◆ **WORK INSTRUCTION**:
Print the line that contains "Calculations on the (201)" and every line that follows it in the data below, ending with the final line; include nothing else.

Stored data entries
........
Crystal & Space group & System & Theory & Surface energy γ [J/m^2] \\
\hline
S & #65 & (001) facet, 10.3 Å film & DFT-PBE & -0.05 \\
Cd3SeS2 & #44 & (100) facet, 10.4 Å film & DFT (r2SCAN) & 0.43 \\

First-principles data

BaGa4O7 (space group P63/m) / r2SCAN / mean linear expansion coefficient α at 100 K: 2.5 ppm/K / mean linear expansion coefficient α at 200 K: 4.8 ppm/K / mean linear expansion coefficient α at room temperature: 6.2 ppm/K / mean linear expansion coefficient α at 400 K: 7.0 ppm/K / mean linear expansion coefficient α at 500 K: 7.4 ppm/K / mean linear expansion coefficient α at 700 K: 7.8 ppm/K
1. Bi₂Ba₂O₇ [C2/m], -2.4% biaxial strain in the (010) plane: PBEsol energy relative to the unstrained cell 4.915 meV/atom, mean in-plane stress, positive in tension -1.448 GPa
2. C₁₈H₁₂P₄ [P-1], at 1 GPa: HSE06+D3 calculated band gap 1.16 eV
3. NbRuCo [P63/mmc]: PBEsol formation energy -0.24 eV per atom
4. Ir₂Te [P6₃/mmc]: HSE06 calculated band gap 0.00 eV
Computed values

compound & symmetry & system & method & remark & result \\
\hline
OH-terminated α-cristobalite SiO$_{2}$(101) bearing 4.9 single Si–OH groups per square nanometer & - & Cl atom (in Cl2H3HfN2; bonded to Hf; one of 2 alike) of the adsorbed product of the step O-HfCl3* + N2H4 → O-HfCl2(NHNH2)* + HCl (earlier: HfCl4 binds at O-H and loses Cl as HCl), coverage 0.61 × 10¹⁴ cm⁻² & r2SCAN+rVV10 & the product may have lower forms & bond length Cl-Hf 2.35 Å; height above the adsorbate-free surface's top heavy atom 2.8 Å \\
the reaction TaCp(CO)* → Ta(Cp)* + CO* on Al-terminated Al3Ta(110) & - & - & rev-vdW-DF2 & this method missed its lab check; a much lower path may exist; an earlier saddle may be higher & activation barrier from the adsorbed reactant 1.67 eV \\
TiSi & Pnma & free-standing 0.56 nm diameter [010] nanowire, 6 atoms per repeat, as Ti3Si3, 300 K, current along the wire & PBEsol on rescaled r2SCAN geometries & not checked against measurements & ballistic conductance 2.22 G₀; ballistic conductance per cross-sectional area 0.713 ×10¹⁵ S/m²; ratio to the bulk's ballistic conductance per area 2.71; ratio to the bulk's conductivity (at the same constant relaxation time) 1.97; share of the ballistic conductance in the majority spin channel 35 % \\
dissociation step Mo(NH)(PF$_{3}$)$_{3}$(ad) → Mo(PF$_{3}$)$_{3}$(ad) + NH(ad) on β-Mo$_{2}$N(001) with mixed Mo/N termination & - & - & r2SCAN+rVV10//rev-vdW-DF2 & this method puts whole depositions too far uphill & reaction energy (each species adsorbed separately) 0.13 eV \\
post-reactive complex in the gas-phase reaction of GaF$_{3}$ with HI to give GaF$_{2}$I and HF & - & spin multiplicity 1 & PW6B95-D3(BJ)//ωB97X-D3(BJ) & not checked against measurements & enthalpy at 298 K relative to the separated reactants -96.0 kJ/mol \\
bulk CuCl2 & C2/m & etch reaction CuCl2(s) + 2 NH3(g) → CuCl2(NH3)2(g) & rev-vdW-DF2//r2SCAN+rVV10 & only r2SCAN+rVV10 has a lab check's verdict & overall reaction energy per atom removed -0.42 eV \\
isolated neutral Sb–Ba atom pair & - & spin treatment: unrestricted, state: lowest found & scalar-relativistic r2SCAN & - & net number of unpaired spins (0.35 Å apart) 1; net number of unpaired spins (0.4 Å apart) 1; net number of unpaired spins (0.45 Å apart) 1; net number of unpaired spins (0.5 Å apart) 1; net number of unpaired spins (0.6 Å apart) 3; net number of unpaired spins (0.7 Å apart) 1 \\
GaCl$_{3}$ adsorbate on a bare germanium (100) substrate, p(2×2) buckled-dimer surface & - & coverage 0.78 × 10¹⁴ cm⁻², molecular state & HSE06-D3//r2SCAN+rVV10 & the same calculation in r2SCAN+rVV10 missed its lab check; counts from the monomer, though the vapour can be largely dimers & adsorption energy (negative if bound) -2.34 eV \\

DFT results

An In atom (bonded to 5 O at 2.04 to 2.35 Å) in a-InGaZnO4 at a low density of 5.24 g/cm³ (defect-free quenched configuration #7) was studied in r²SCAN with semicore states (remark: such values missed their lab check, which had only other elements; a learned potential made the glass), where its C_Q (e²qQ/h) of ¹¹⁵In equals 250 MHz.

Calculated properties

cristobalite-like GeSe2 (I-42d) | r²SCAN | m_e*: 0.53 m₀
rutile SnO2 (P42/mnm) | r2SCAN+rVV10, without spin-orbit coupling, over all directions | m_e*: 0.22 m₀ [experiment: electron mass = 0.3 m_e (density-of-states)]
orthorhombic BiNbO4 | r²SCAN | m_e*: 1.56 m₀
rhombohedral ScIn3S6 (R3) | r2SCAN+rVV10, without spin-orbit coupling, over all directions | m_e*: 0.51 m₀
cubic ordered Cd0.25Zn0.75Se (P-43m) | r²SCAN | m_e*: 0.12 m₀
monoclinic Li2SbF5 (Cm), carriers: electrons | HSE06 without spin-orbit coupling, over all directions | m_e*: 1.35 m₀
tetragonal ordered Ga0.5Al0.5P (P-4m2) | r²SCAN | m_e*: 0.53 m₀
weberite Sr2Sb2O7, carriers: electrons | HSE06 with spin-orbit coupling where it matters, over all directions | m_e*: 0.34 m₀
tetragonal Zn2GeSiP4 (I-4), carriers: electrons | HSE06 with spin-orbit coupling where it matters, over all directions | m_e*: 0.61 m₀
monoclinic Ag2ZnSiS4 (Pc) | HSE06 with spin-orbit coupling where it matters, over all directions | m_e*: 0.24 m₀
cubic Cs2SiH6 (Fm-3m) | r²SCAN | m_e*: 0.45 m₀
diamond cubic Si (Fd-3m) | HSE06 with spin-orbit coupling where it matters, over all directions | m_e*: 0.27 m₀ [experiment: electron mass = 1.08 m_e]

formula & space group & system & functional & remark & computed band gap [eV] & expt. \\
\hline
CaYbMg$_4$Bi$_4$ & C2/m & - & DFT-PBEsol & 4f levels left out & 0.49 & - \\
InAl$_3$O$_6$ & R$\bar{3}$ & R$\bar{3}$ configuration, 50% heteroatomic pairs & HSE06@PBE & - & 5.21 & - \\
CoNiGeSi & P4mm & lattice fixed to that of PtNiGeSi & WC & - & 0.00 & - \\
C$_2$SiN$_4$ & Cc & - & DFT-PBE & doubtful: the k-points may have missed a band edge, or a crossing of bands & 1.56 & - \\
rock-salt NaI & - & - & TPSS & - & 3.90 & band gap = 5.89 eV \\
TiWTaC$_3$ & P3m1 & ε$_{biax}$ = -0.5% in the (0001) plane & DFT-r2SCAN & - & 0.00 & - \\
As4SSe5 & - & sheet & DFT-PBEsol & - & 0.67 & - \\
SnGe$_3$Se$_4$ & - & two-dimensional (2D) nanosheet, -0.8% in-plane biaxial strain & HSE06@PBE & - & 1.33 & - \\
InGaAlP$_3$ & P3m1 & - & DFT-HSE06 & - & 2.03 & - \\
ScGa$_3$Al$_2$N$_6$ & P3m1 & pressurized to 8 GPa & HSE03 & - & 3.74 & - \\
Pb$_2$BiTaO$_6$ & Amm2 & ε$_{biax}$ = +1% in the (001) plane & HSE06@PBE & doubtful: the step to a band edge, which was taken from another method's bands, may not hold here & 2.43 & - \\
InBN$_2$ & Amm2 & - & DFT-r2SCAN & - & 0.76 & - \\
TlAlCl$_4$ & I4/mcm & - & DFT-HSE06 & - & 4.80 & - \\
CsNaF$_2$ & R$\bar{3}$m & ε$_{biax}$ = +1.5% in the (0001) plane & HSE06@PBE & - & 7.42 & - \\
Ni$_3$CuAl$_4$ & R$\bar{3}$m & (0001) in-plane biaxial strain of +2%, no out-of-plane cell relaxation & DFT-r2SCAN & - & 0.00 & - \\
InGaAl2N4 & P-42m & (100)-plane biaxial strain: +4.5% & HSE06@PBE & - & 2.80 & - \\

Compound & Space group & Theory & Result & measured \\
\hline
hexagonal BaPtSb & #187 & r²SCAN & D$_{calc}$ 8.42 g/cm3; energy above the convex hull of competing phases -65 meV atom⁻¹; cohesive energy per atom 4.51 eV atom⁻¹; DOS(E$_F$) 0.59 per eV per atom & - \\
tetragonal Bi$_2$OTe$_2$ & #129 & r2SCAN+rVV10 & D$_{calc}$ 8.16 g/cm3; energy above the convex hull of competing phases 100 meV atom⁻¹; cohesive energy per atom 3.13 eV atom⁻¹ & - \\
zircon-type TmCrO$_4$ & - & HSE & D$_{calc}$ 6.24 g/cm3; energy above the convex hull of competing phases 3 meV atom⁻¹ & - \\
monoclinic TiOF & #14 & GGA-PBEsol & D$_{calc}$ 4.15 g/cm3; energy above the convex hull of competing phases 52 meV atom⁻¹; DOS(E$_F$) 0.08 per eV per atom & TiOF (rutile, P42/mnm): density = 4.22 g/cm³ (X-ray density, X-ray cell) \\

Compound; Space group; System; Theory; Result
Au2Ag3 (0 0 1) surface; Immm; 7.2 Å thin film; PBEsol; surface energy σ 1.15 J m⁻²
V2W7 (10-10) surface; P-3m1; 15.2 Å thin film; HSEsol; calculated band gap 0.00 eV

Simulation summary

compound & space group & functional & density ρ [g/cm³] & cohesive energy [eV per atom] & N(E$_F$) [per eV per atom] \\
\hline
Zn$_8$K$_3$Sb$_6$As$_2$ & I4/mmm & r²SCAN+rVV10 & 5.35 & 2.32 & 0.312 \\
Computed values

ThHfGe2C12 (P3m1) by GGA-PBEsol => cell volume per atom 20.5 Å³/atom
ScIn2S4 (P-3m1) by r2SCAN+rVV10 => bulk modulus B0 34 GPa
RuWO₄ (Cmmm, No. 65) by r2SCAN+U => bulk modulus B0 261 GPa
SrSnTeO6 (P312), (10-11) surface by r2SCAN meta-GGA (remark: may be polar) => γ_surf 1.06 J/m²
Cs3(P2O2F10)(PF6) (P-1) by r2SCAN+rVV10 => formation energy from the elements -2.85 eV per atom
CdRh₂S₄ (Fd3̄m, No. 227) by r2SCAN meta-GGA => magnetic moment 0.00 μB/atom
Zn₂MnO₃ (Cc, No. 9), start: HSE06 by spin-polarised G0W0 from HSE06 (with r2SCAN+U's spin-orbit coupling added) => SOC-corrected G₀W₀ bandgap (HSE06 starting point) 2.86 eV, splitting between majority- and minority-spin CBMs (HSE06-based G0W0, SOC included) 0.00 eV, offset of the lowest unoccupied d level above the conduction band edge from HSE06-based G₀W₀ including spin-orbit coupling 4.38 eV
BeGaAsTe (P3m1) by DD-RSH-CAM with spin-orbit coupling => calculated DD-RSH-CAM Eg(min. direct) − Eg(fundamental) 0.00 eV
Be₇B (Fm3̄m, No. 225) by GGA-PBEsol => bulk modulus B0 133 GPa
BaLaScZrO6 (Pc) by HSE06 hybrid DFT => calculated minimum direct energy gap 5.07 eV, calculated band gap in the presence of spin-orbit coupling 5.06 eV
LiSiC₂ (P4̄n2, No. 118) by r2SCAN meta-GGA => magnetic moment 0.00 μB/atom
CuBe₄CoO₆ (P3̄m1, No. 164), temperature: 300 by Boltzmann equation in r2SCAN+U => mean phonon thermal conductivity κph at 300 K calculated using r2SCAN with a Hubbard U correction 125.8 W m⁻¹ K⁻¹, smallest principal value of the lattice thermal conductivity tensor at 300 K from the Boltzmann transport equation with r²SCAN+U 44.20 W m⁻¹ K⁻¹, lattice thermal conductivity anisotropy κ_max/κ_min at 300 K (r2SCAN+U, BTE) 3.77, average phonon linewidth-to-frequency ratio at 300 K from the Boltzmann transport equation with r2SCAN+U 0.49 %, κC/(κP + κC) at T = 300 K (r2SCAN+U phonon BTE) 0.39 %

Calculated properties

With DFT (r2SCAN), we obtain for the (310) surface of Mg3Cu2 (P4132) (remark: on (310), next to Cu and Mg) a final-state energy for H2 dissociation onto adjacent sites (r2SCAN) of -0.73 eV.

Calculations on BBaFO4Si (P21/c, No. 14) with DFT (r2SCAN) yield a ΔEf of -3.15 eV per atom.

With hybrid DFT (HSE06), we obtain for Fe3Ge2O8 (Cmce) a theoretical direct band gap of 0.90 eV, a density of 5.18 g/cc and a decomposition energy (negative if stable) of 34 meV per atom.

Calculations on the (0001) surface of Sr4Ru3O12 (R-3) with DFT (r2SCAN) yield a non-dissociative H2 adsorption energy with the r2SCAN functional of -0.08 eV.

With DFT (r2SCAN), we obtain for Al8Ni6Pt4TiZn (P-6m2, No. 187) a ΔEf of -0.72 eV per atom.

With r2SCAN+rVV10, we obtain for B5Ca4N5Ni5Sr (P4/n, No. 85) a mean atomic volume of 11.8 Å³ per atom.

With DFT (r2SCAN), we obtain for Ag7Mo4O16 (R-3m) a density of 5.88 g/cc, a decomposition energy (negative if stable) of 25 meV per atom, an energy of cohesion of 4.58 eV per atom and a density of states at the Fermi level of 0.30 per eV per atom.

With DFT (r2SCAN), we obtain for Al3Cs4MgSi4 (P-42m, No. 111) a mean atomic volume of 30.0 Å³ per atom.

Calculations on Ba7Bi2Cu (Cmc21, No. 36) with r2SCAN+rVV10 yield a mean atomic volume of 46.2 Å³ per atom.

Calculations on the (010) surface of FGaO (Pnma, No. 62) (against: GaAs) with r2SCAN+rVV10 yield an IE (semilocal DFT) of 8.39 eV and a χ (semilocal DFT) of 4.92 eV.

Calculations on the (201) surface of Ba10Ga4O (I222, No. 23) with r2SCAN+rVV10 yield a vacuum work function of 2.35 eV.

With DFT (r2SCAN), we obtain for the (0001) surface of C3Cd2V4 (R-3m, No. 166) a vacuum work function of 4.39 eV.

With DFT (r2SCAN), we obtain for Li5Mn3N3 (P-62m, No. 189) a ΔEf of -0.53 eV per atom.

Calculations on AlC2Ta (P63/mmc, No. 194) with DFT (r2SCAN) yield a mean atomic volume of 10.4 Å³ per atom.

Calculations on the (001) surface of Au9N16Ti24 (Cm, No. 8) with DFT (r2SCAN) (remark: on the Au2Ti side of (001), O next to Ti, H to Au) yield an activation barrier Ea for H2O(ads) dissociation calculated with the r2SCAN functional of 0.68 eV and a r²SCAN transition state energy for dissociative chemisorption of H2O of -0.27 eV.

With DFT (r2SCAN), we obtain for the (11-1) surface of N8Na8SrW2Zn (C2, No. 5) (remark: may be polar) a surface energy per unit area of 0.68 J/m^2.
........
◆ **YOUR SOLUTION**:
Calculations on the (201) surface of Ba10Ga4O (I222, No. 23) with r2SCAN+rVV10 yield a vacuum work function of 2.35 eV.

With DFT (r2SCAN), we obtain for the (0001) surface of C3Cd2V4 (R-3m, No. 166) a vacuum work function of 4.39 eV.

With DFT (r2SCAN), we obtain for Li5Mn3N3 (P-62m, No. 189) a ΔEf of -0.53 eV per atom.

Calculations on AlC2Ta (P63/mmc, No. 194) with DFT (r2SCAN) yield a mean atomic volume of 10.4 Å³ per atom.

Calculations on the (001) surface of Au9N16Ti24 (Cm, No. 8) with DFT (r2SCAN) (remark: on the Au2Ti side of (001), O next to Ti, H to Au) yield an activation barrier Ea for H2O(ads) dissociation calculated with the r2SCAN functional of 0.68 eV and a r²SCAN transition state energy for dissociative chemisorption of H2O of -0.27 eV.

With DFT (r2SCAN), we obtain for the (11-1) surface of N8Na8SrW2Zn (C2, No. 5) (remark: may be polar) a surface energy per unit area of 0.68 J/m^2.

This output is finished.